**YOUR INSTRUCTIONS**
Take the material below and output exactly the run of lines from the one containing "H-atom loss on electron ionization of gaseous GaH2I" down to the one containing "dissociative electron capture by gaseous GeHI3", with both included.

**SOURCE DATA**

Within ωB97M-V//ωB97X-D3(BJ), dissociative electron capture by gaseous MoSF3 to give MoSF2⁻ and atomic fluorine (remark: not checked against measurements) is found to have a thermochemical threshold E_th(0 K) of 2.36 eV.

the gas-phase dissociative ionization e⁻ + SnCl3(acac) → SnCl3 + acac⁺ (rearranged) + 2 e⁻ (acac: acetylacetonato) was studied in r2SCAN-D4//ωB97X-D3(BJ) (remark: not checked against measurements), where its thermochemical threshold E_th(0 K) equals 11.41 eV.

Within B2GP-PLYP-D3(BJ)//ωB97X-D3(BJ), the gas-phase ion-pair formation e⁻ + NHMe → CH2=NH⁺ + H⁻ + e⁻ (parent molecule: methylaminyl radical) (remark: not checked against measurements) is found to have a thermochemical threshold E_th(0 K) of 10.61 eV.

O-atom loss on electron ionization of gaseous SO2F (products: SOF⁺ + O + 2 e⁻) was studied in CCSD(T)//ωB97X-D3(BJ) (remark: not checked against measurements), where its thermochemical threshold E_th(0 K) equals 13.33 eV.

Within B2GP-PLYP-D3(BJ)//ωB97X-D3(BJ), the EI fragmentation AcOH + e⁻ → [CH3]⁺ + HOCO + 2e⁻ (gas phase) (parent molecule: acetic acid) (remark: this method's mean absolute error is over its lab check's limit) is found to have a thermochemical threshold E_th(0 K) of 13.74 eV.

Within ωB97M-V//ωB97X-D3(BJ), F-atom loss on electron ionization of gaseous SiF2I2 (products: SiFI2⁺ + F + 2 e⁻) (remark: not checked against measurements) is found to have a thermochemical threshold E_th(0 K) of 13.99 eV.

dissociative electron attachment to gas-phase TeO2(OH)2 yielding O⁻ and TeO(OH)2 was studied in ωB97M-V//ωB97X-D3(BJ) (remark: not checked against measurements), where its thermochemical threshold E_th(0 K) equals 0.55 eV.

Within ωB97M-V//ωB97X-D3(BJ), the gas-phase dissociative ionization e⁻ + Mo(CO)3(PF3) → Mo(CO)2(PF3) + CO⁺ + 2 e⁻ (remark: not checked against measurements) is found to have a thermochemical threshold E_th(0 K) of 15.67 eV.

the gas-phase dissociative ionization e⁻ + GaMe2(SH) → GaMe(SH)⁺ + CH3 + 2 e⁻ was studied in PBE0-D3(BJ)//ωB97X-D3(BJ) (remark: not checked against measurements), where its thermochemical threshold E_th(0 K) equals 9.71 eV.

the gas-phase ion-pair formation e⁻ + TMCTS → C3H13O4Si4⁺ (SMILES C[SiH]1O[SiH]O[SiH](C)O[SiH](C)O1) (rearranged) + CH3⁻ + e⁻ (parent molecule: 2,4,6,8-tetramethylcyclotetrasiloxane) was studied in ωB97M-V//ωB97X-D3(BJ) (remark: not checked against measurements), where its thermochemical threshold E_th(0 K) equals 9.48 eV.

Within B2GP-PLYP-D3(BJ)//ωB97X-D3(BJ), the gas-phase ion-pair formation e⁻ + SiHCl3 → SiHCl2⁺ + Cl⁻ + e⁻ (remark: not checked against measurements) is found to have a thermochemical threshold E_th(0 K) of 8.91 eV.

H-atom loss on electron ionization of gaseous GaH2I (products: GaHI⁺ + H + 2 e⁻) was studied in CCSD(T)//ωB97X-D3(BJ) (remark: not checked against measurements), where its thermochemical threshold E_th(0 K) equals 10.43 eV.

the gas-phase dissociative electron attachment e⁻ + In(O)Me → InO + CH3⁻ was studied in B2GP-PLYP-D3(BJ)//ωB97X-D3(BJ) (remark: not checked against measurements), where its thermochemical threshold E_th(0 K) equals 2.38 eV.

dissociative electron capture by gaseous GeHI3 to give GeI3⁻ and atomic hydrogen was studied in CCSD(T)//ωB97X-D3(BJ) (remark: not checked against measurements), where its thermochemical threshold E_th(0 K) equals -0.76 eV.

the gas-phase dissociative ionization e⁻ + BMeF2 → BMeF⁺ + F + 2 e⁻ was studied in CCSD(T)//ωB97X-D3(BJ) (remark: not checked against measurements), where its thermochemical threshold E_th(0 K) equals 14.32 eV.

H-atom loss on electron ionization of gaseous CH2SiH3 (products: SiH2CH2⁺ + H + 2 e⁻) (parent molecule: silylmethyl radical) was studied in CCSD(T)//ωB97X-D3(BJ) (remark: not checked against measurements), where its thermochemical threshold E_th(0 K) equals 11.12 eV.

**RESULT OF THIS TASK**
H-atom loss on electron ionization of gaseous GaH2I (products: GaHI⁺ + H + 2 e⁻) was studied in CCSD(T)//ωB97X-D3(BJ) (remark: not checked against measurements), where its thermochemical threshold E_th(0 K) equals 10.43 eV.

the gas-phase dissociative electron attachment e⁻ + In(O)Me → InO + CH3⁻ was studied in B2GP-PLYP-D3(BJ)//ωB97X-D3(BJ) (remark: not checked against measurements), where its thermochemical threshold E_th(0 K) equals 2.38 eV.

dissociative electron capture by gaseous GeHI3 to give GeI3⁻ and atomic hydrogen was studied in CCSD(T)//ωB97X-D3(BJ) (remark: not checked against measurements), where its thermochemical threshold E_th(0 K) equals -0.76 eV.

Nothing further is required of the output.